Problem details: Output the line with "Co₅Si = 6.1 -0.20 11.01 449 198" and every line below it until the listing ends, exactly as written and with nothing added.

(Records to use Opens)

Estimates, from a fitted model

For each compound: ML-estimated longitudinal sound velocity [km/s]; ML-estimated formation energy [eV atom⁻¹]; ML-estimated mean atomic volume [Å³]; ML-estimated Debye characteristic temperature [K]; ML-estimated incompressibility [gigapascals]
LiTb(CN₂)₂ = 5.6 -0.79 12.66 378 79
MgCSeS₄ = 3.9 -0.41 22.5 240 18.4
KSn₃I₁₃ = 1.9 -0.54 44.6 98.3 9.1
LiTi₃InN = 6.4 -0.8 14.54 413 130
ZrCoMo (P6₃/mmc) = 5.3 -0.23 15.97 316 176
KCl₀.₁Br₀.₉ = 3.1 -2.1 35.5 174 15.7
Co₅Si = 6.1 -0.20 11.01 449 198
ZrFeSn = 5.1 -0.46 18.23 349 125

(Records to use Closes)

Solution to this task:
Co₅Si = 6.1 -0.20 11.01 449 198
ZrFeSn = 5.1 -0.46 18.23 349 125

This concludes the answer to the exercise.